### Assignment
In the material below, find each line with the word "simulated" and list it.

Start of Data section

Approximate values from a learned model for known or invented materials (not calculations).

Calculations on Ga27AsP26 in F-43m, #216 with ML-r2SCAN+rVV10 yield a formation energy per atom of -0.53 eV atom⁻¹.
Calculations on Fe3Co2B2 in Cmmm with ML-r2SCAN meta-GGA yield a formation energy per atom of -0.17 eV atom⁻¹.
With ML-r2SCAN meta-GGA, we obtain for LuBa2Si2O6F3 in Amm2, #38 a formation energy per atom of -3.58 eV atom⁻¹.
With ML-r2SCAN meta-GGA, we obtain for Re2AlCa2N7 in R3m, #160 a formation energy per atom of -0.68 eV atom⁻¹.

Estimates, from a fitted model

Columns: ML-estimated band gap [electron-volts]; ML-estimated room-temperature thermal conductivity [W/mK]; ML-estimated Debye temperature [K]
AlPO3.99Se0.01 is 8.16 3.79 480
LaNb6.99Sb0.01O19 is 3.51 1.74 420
Ca0.75Gd1.25CoO4 is 2.22 3.04 430
Cs1.9Tl0.1HgPdCl6 is 2.17 0.52 150
Al4.8AsB1.2 [R-3m] is 1.28 15.0 490
Zn4As3 is 0.95 2.13 270
Cu0.01Bi1.9Sb0.1Se2S is 0.57 0.67 180
PF3 is 7.72 1.72 160
Cs3Sb2Br1.88I7.12 is 2.06 0.272 110
CsGdS4 is 2.52 1.10 220
Cs3La0.99Ce0.01P2O8 is 7.00 1.24 270
Ge(SO3)2 is 5.79 4.76 320
LiNi2GaO4 [Pmn21] is 3.57 7.9 570
HoS2 [Fm-3m] is 1.96 2.54 310
Sr0.125Ba0.375TaO3 is 3.74 2.08 400
In0.8Ga0.6Sb0.2As0.4 is 0.41 3.29 190
SiHg2Se4 is 1.61 0.62 170
Sn0.09Mn0.91Se is 2.29 1.75 230
Ca0.98Na0.02O is 7.08 17.8 640
LaBe3P3 is 0.45 6.4 510
TaP2H2CO8 is 4.34 2.34 330
HoCuTeSe is 1.22 1.33 210
Cs2Sn2.92Ru0.08HgO8 is 2.79 1.87 260
Rb3BrO is 2.50 0.89 170
La0.05Fe1.95O3 is 2.14 8.5 570
NaGaSe2 is 2.93 1.62 210
Mg0.87Co0.13O is 4.05 8.8 840
Lu0.7Er0.3VO4 is 3.65 6.3 410
CsTb2Na3Te5 is 1.71 0.71 160
Gd3.2Sc0.8S6 is 1.78 1.23 290
Ag2Te0.6Se0.4 is 0.10 0.262 150
CrH9I3N3 [P-1] is 1.85 1.61 200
Surrogate-model predictions for possibly hypothetical materials:

1. rhombohedral Br3Cr (10-17) surface: ML-r2SCAN+U+rVV10 surface energy 0.30 J/m2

Ga2HgSe3(001) surface (P1); ML-r²SCAN+rVV10; E_vac − E_VBM 5.7 eV
ZrSnO3 (Amm2), (010) surface; ML-r2SCAN meta-GGA; E_vac − E_VBM 5.4 eV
At the ML-PBEsol + SOC level, Sc4Mg [#139] shows a phonon-limited resistivity at 300 K of 69 μΩ cm.

According to ML-DFT-PBEsol, BaNiS3 [Pm-3m] has a phonon-limited resistivity at 300 K of 57 μΩ cm.

At the ML-DFT-r2SCAN level, Y7Si3 [#186] shows a phonon-limited resistivity at 300 K of 210 μΩ cm.

At the ML-DFT-r2SCAN level, Fe3Co4Si [#229] shows a phonon-limited resistivity at 300 K of 6.3 μΩ cm.

At the ML-DFT-r2SCAN level, Yb3ErH11 [#107] shows a phonon-limited resistivity at 300 K of 37.9 μΩ cm.

According to ML-DFT-r2SCAN, PdCd [#221] has a phonon-limited resistivity at 300 K of 3.87 μΩ cm.

At the ML-PBEsol + SOC level, Zn3NiPt2In3 [#189] shows a phonon-limited resistivity at 300 K of 14.6 μΩ cm.

At the ML-PBEsol + SOC level, Sc2Rh3Ga [#166] shows a phonon-limited resistivity at 300 K of 31.7 μΩ cm.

{"compound": "PdTe2/ML GaTe junction", "method": "ML-r2SCAN+rVV10", "unrelaxed interfacial cleavage energy [J/m2]": 0.3}
{"compound": "monolayer PdS2 on Sc(10-10)", "method": "ML-r2SCAN+rVV10", "unrelaxed interfacial cleavage energy [J/m2]": 7.2}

| compound | space group | theory | predicted gap slope with log volume [eV] |
|---|---|---|---|
| Pd3ScF15 | R-3c | ML-DFT-r2SCAN | -1.19 |
| sinoite (Si2ON2) | - | ML-DFT-r2SCAN | -8.37 |
| YAsS4 | P-1 | ML-r2SCAN+rVV10 | 2.15 |
| C6H6BrFeNO3 | P-1 | ML-r2SCAN+rVV10 | 0.10 |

# Machine-learning estimates for real and hypothetical materials (not simulated directly)

We ran ML-r2SCAN with spin–orbit coupling on trigonal Ba₂GdTaO₆ (barium gadolinium tantalum oxide) (space group No. 149) and found that its conduction spin splitting coefficient α is 0.1048 eV Å.
We ran ML-r2SCAN on tetragonal Nb₈NiBi₂Pd (space group No. 111) and found that its Poisson ratio is 0.330.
Surrogate-model predictions for real and hypothetical materials (not simulated directly):

Q: What does ML-r2SCAN give for glassy Se0.54S0.29Ge0.15In0.02 (remark: a learned potential made the glass)?
A: The static dielectric constant is 7.19.

Q: What does ML-r2SCAN give for glassy Ga0.37Si0.33Hf0.3O1.81 (remark: a learned potential made the glass)?
A: The static dielectric constant is 9.9.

End of Data section

### Answer
# Machine-learning estimates for real and hypothetical materials (not simulated directly)
Surrogate-model predictions for real and hypothetical materials (not simulated directly):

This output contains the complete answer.